§ Problem
Below are entries. Copy exactly the lines running from the line that holds "4.2839 | −2.149 | 0.0118 |" to the line that holds "4.6861 | −0.553 | 0.0049 |", with both ends included.

────────

# A pull to the peak of the stress for S2: MnSnOF6

Its self-consistent runs, the preliminary ones and those for corrections included. Energies and band edges depend on the cutoff and k-points, and different programs and functionals share no zero. A gap that is reported also takes in k-points off these meshes
| Program | Functional | Cutoff (eV) | Cell | Å³/atom | k-points | Energy (eV) | Band edges on its mesh (eV) | Pressure (GPa) | Largest force (eV/Å) |
| --- | --- | --- | --- | --- | --- | --- | --- | --- | --- |
| Our DFT code | r2scan+rvv10 (spin) | 500 | Mn4Sn4O4F24 | 14.031 | 11 | −61467.21697 | 3.7805 5.7939 | −0.227 | 0.1402 |
| Our DFT code | r2scan+rvv10 (spin) | 500 | Mn4Sn4O4F24 | 14.026 | 11 | −61467.25912 | 3.8491 5.7142 | −0.000 | 0.0009 |
| Our DFT code | r2scan+rvv10 (spin) | 500 | Mn4Sn4O4F24 | 14.026 | 30 | −61467.25907 | 3.8491 5.7142 | −0.000 | 0.0009 |
| Our DFT code | r2scan+rvv10 (spin) | 500 | Mn4Sn4O4F24 | 14.088 | 13 | −61467.24914 | 3.7876 5.6378 | −0.192 | 0.0014 |
| Our DFT code | r2scan+rvv10 (spin) | 500 | Mn4Sn4O4F24 | 14.255 | 13 | −61467.23957 | 3.6190 5.5439 | −0.633 | 0.0018 |
| Our DFT code | r2scan+rvv10 (spin) | 500 | Mn4Sn4O4F24 | 14.197 | 13 | −61467.23891 | 3.6749 5.5296 | −0.592 | 0.0007 |
| Our DFT code | r2scan+rvv10 (spin) | 500 | Mn4Sn4O4F24 | 14.087 | 13 | −61467.23129 | 3.7911 5.6331 | −0.185 | 0.0009 |
| Our DFT code | r2scan+rvv10 (spin) | 500 | Mn4Sn4O4F24 | 14.094 | 13 | −61467.24941 | 3.7814 5.6354 | −0.205 | 0.0011 |
| Our DFT code | r2scan+rvv10 (spin) | 500 | Mn4Sn4O4F24 | 14.288 | 13 | −61467.10713 | 3.5768 5.4048 | −0.785 | 0.0013 |
| Our DFT code | r2scan+rvv10 (spin) | 500 | Mn4Sn4O4F24 | 14.301 | 13 | −61467.10727 | 3.5649 5.3987 | −0.809 | 0.0007 |
| Our DFT code | r2scan+rvv10 (spin) | 500 | Mn4Sn4O4F24 | 14.559 | 13 | −61466.66034 | 3.2682 5.0928 | −1.557 | 0.0007 |
| Our DFT code | r2scan+rvv10 (spin) | 500 | Mn4Sn4O4F24 | 14.598 | 13 | −61466.66105 | 3.2359 5.0781 | −1.609 | 0.0020 |
| Our DFT code | r2scan+rvv10 (spin) | 500 | Mn4Sn4O4F24 | 14.877 | 13 | −61465.92475 | 2.8856 4.7667 | −2.414 | 0.0028 |
| Our DFT code | r2scan+rvv10 (spin) | 500 | Mn4Sn4O4F24 | 14.909 | 13 | −61465.92527 | 2.8581 4.7505 | −2.474 | 0.0020 |
| Our DFT code | r2scan+rvv10 (spin) | 500 | Mn4Sn4O4F24 | 15.204 | 13 | −61464.88384 | 2.4329 4.4227 | −3.542 | 0.0031 |
| Our DFT code | r2scan+rvv10 (spin) | 500 | Mn4Sn4O4F24 | 15.157 | 13 | −61464.88705 | 2.4802 4.4444 | −3.384 | 0.0083 |
| Our DFT code | r2scan+rvv10 (spin) | 500 | Mn4Sn4O4F24 | 15.168 | 13 | −61464.88861 | 2.4832 4.4319 | −3.329 | 0.0088 |
| Our DFT code | r2scan+rvv10 (spin) | 500 | Mn4Sn4O4F24 | 15.278 | 13 | −61464.93967 | 2.5101 4.2536 | −3.172 | 0.0060 |
| Our DFT code | r2scan+rvv10 (spin) | 500 | Mn4Sn4O4F24 | 15.411 | 13 | −61465.08203 | 2.4197 4.1176 | −3.428 | 0.0068 |
| Our DFT code | r2scan+rvv10 (spin) | 500 | Mn4Sn4O4F24 | 15.348 | 13 | −61465.20587 | 2.4918 4.1227 | −3.205 | 0.0052 |
| Our DFT code | r2scan+rvv10 (spin) | 500 | Mn4Sn4O4F24 | 15.150 | 13 | −61465.26637 | 2.6680 4.2235 | −2.872 | 0.0051 |
| Our DFT code | r2scan+rvv10 (spin) | 500 | Mn4Sn4O4F24 | 14.986 | 13 | −61465.27823 | 2.7974 4.3120 | −2.702 | 0.0036 |
| Our DFT code | r2scan+rvv10 (spin) | 500 | Mn4Sn4O4F24 | 14.935 | 13 | −61465.27717 | 2.8441 4.3464 | −2.593 | 0.0094 |
| Our DFT code | r2scan+rvv10 (spin) | 500 | Mn4Sn4O4F24 | 14.818 | 13 | −61464.64375 | 3.3662 4.5369 | −0.480 | 0.0066 |
| Our DFT code | r2scan+rvv10 (spin) | 500 | Mn4Sn4O4F24 | 15.224 | 13 | −61464.79892 | 3.0289 4.2673 | −1.501 | 0.0105 |
| Our DFT code | r2scan+rvv10 (spin) | 500 | Mn4Sn4O4F24 | 15.411 | 13 | −61464.88299 | 2.9238 4.1533 | −1.729 | 0.0089 |
| Our DFT code | r2scan+rvv10 (spin) | 500 | Mn4Sn4O4F24 | 15.491 | 13 | −61464.97926 | 2.9238 4.1091 | −1.769 | 0.0048 |
| Our DFT code | r2scan+rvv10 (spin) | 500 | Mn4Sn4O4F24 | 15.491 | 13 | −61465.14195 | 2.9614 4.1179 | −2.732 | 0.0108 |
| Our DFT code | r2scan+rvv10 (spin) | 500 | Mn4Sn4O4F24 | 15.477 | 13 | −61465.47812 | 2.8986 4.1386 | −2.844 | 0.0047 |
| Our DFT code | r2scan+rvv10 (spin) | 500 | Mn4Sn4O4F24 | 15.217 | 13 | −61465.77604 | 3.0695 4.3267 | −2.138 | 0.0099 |
| Our DFT code | r2scan+rvv10 (spin) | 500 | Mn4Sn4O4F24 | 14.934 | 13 | −61466.06289 | 3.4626 4.9054 | −1.030 | 0.0084 |
| Our DFT code | r2scan+rvv10 (spin) | 500 | Mn4Sn4O4F24 | 14.697 | 13 | −61466.28237 | 3.7508 5.4254 | 0.470 | 0.0050 |
| Our DFT code | r2scan+rvv10 (spin) | 500 | Mn4Sn4O4F24 | 14.679 | 13 | −61466.39742 | 3.7901 5.5716 | 1.062 | 0.0076 |
| Our DFT code | r2scan+rvv10 (spin) | 500 | Mn4Sn4O4F24 | 14.855 | 13 | −61466.52880 | 3.6814 5.5298 | 0.716 | 0.0093 |
| Our DFT code | r2scan+rvv10 (spin) | 500 | Mn4Sn4O4F24 | 15.129 | 13 | −61466.57490 | 3.3721 5.4040 | −0.681 | 0.0066 |
| Our DFT code | r2scan+rvv10 (spin) | 500 | Mn4Sn4O4F24 | 15.105 | 13 | −61466.57421 | 3.4003 5.3978 | −0.594 | 0.0039 |
| Our DFT code | r2scan+rvv10 (spin) | 500 | Mn4Sn4O4F24 | 14.940 | 13 | −61465.55248 | 2.8636 4.4457 | −2.389 | 0.0066 |
| Our DFT code | r2scan+rvv10 (spin) | 500 | Mn4Sn4O4F24 | 15.052 | 13 | −61465.66225 | 2.7677 4.3445 | −2.648 | 0.0055 |
| Our DFT code | r2scan+rvv10 (spin) | 500 | Mn4Sn4O4F24 | 14.916 | 13 | −61465.69847 | 2.8842 4.4146 | −2.401 | 0.0053 |
| Our DFT code | r2scan+rvv10 (spin) | 500 | Mn4Sn4O4F24 | 14.859 | 13 | −61465.69908 | 2.9392 4.4535 | −2.260 | 0.0090 |
| Our DFT code | r2scan+rvv10 (spin) | 500 | Mn4Sn4O4F24 | 14.894 | 13 | −61464.87575 | 3.1538 4.4608 | −1.307 | 0.0088 |
| Our DFT code | r2scan+rvv10 (spin) | 500 | Mn4Sn4O4F24 | 15.133 | 13 | −61464.93967 | 2.9974 4.3217 | −1.689 | 0.0045 |
| Our DFT code | r2scan+rvv10 (spin) | 500 | Mn4Sn4O4F24 | 15.422 | 13 | −61465.03177 | 2.8561 4.1629 | −1.920 | 0.0065 |
| Our DFT code | r2scan+rvv10 (spin) | 500 | Mn4Sn4O4F24 | 15.505 | 13 | −61465.09603 | 2.8558 4.1228 | −1.819 | 0.0081 |
| Our DFT code | r2scan+rvv10 (spin) | 500 | Mn4Sn4O4F24 | 15.456 | 13 | −61465.16742 | 2.9773 4.1614 | −1.451 | 0.0102 |
| Our DFT code | r2scan+rvv10 (spin) | 500 | Mn4Sn4O4F24 | 15.384 | 13 | −61465.24317 | 3.0980 4.2088 | −1.281 | 0.0045 |
| Our DFT code | r2scan+rvv10 (spin) | 500 | Mn4Sn4O4F24 | 15.302 | 13 | −61465.56670 | 3.1369 4.2839 | −2.149 | 0.0118 |
| Our DFT code | r2scan+rvv10 (spin) | 500 | Mn4Sn4O4F24 | 15.208 | 13 | −61465.86239 | 3.1688 4.3493 | −1.874 | 0.0035 |
| Our DFT code | r2scan+rvv10 (spin) | 500 | Mn4Sn4O4F24 | 14.772 | 13 | −61466.07083 | 3.5532 4.6861 | −0.553 | 0.0049 |
| Our DFT code | r2scan+rvv10 (spin) | 500 | Mn4Sn4O4F24 | 14.705 | 13 | −61466.36530 | 3.7458 5.1650 | 0.030 | 0.0101 |
| Our DFT code | r2scan+rvv10 (spin) | 500 | Mn4Sn4O4F24 | 14.629 | 13 | −61466.46861 | 3.8028 5.4719 | 0.835 | 0.0062 |
| Our DFT code | r2scan+rvv10 (spin) | 500 | Mn4Sn4O4F24 | 14.866 | 13 | −61466.59215 | 3.6423 5.4801 | 0.505 | 0.0023 |
| Our DFT code | r2scan+rvv10 (spin) | 500 | Mn4Sn4O4F24 | 15.226 | 13 | −61466.63603 | 3.2896 5.3327 | −1.087 | 0.0048 |
| Our DFT code | r2scan+rvv10 (spin) | 500 | Mn4Sn4O4F24 | 14.898 | 13 | −61465.49511 | 2.8827 4.3940 | −2.474 | 0.0074 |
| Our DFT code | r2scan+rvv10 (spin) | 500 | Mn4Sn4O4F24 | 14.971 | 13 | −61465.04641 | 2.7928 4.2972 | −2.762 | 0.0103 |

────────

§ Solved exercise
| Our DFT code | r2scan+rvv10 (spin) | 500 | Mn4Sn4O4F24 | 15.302 | 13 | −61465.56670 | 3.1369 4.2839 | −2.149 | 0.0118 |
| Our DFT code | r2scan+rvv10 (spin) | 500 | Mn4Sn4O4F24 | 15.208 | 13 | −61465.86239 | 3.1688 4.3493 | −1.874 | 0.0035 |
| Our DFT code | r2scan+rvv10 (spin) | 500 | Mn4Sn4O4F24 | 14.772 | 13 | −61466.07083 | 3.5532 4.6861 | −0.553 | 0.0049 |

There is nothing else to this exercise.